> [What you will do]:
In the records below, find the line holding "CdSiCS (P3m1), -1.5%" and the line holding "calculated VBM–CBM gap: 0.0 eV". Set down both, with every line between them, exactly.

Data under study START

## NiTi<sub>3</sub> (Pm-3n, cubic), point defect Zn<sub>Ni</sub>, 1 out of 8
rev-vdW-DF2 results
electronic density of states near the Fermi level (within about 0.4 eV): 1.338 states/eV per atom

CdSiCS (P3m1), -1.5% [0001] uniaxial strain; GW (G0W0@PBEsol); calculated lowest direct band-gap energy E_dir 2.113 eV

Calculations on Cs2Li3InS4 [Ibam, no. 72] with r2SCAN meta-GGA yield a magnetic moment of 0.0 μB/atom.
With r2SCAN meta-GGA, we obtain for Sr3Ge2O7 [I4/mmm] a magnetic moment of 0.0 μB/atom.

Calculated properties

Ge5Si2C3 (Cm), at 8 GPa
functional: LAK
calculated VBM–CBM gap: 0.0 eV

Mn3Sn (P63/mmc)
functional: LDA
remark: doubtful: it includes the strain energy of another functional's geometry
heat of formation: 0.2 eV atom⁻¹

Data under study END

> [Result of this exercise]:
CdSiCS (P3m1), -1.5% [0001] uniaxial strain; GW (G0W0@PBEsol); calculated lowest direct band-gap energy E_dir 2.113 eV

Calculations on Cs2Li3InS4 [Ibam, no. 72] with r2SCAN meta-GGA yield a magnetic moment of 0.0 μB/atom.
With r2SCAN meta-GGA, we obtain for Sr3Ge2O7 [I4/mmm] a magnetic moment of 0.0 μB/atom.

Calculated properties

Ge5Si2C3 (Cm), at 8 GPa
functional: LAK
calculated VBM–CBM gap: 0.0 eV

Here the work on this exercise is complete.